**What to produce:** Within the listing below, how many lines hold the string "reacted"? Only the number is wanted.
-- Stored data follows --
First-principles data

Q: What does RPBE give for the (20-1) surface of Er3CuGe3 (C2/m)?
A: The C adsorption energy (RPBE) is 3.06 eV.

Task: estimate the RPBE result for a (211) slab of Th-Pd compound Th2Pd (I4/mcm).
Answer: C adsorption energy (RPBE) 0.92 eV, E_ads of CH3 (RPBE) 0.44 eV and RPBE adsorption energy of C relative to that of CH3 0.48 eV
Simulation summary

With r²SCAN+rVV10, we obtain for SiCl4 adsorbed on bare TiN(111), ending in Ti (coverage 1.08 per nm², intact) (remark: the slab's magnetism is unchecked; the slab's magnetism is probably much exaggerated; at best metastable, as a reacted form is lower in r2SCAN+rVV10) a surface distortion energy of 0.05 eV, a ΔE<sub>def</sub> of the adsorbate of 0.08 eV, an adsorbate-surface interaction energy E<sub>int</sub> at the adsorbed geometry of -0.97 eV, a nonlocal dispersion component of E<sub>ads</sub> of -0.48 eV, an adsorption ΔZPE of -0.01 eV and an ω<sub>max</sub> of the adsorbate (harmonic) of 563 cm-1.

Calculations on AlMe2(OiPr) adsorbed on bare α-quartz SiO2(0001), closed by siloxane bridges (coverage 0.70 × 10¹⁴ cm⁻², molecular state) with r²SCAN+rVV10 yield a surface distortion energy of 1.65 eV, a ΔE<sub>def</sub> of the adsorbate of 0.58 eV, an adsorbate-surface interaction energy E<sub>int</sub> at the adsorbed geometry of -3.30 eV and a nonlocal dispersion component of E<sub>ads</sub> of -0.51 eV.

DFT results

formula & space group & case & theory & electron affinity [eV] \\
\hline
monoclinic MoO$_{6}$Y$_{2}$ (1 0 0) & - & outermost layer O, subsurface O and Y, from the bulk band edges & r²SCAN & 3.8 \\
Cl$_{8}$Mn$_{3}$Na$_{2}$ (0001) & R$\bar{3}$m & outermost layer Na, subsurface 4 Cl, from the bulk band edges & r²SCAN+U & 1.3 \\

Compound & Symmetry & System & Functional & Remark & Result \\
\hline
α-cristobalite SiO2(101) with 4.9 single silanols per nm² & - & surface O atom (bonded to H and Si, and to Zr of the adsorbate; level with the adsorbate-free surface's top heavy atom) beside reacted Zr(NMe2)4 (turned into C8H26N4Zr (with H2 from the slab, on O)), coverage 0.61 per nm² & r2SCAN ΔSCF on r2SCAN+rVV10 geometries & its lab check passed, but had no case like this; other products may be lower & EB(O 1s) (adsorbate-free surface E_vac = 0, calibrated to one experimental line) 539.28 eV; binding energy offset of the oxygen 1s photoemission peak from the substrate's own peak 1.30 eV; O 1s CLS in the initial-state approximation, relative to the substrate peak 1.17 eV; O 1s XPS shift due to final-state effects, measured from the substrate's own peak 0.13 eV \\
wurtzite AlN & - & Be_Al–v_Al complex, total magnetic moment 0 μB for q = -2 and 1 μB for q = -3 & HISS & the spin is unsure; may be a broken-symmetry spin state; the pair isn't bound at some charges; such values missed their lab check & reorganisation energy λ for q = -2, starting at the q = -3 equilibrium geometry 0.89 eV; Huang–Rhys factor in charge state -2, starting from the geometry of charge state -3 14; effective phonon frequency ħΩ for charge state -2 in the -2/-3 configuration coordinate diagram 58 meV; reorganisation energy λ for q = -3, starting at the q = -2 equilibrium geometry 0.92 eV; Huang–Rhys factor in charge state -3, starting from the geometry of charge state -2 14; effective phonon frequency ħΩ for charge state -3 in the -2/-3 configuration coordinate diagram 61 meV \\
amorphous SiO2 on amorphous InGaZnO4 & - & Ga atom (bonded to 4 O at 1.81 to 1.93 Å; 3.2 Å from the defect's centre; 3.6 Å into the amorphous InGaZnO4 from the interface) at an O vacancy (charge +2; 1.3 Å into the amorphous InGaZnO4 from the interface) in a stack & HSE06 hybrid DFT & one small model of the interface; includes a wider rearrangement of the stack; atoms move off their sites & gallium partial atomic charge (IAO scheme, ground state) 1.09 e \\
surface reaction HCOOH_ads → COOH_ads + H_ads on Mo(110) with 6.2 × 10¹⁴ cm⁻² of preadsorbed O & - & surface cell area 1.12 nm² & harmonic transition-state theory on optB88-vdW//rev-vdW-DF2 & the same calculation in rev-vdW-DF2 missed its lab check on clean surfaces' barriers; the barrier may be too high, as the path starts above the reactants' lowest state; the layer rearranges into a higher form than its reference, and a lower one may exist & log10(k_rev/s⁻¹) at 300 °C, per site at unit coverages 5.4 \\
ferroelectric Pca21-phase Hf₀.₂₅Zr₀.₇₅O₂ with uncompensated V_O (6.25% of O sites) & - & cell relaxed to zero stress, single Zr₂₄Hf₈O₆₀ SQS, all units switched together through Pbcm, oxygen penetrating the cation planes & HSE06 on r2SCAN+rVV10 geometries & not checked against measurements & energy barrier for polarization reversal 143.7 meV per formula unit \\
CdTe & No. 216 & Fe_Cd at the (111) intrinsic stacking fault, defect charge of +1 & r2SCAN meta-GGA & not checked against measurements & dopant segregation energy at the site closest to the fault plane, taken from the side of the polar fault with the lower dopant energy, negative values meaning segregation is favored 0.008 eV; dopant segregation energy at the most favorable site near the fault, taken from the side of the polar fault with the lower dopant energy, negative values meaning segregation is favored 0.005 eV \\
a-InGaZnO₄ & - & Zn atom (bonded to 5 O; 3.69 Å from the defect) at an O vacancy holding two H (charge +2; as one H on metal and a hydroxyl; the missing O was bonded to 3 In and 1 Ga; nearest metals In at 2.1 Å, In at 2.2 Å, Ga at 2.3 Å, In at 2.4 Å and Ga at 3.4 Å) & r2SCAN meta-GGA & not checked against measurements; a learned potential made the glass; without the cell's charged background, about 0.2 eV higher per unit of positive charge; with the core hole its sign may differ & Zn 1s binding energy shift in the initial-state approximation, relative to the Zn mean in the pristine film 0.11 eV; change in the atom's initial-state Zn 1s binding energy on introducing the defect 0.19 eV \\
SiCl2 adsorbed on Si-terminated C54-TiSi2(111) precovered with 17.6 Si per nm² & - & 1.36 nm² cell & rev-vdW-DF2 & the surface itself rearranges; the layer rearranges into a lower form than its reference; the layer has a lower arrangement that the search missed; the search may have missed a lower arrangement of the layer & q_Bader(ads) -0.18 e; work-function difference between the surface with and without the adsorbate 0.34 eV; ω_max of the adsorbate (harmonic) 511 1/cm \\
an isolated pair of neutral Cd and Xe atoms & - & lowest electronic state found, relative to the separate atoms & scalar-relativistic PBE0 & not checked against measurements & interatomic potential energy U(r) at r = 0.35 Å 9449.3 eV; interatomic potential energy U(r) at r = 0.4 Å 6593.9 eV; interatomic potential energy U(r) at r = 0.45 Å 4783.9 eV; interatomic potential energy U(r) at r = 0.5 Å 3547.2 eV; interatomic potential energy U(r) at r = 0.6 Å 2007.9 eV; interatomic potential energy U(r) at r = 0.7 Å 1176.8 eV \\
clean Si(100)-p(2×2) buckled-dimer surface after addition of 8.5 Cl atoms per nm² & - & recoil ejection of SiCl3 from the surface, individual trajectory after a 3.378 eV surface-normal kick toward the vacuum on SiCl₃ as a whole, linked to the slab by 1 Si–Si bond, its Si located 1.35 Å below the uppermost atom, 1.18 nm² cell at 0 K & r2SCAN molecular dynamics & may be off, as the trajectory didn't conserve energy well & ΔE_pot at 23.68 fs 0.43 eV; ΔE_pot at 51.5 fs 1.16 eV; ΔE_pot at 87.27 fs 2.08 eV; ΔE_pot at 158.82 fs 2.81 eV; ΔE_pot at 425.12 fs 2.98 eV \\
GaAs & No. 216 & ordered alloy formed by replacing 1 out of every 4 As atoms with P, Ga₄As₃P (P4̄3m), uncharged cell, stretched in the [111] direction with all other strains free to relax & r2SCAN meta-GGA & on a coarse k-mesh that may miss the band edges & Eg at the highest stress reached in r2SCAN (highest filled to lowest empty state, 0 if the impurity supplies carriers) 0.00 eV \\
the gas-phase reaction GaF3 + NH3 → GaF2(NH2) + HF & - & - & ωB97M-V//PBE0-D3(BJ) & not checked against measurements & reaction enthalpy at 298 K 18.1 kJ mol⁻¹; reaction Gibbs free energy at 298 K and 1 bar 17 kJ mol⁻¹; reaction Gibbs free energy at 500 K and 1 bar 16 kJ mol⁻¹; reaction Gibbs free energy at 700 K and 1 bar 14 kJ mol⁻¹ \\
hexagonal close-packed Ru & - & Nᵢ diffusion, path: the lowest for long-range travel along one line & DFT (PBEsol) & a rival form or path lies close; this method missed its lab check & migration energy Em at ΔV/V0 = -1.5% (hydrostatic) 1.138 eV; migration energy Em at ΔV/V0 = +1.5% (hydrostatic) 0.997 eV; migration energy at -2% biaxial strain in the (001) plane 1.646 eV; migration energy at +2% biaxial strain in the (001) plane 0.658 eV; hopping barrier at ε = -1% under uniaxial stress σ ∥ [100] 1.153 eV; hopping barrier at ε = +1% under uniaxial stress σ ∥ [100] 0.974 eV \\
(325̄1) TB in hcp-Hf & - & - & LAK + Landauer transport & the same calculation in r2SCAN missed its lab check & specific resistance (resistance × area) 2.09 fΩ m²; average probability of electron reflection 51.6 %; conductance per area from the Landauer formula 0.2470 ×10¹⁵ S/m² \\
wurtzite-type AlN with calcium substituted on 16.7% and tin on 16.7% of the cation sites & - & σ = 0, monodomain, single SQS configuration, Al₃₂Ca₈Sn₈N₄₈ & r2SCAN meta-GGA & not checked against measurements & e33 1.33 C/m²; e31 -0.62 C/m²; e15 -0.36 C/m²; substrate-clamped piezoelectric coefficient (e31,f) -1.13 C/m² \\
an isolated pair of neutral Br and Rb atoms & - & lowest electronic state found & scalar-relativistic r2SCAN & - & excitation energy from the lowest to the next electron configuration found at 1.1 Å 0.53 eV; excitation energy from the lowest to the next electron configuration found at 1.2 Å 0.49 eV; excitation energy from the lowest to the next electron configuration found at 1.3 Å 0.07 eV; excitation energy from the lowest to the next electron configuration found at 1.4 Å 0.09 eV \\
-- Stored data concluded --
**Answer below:** 2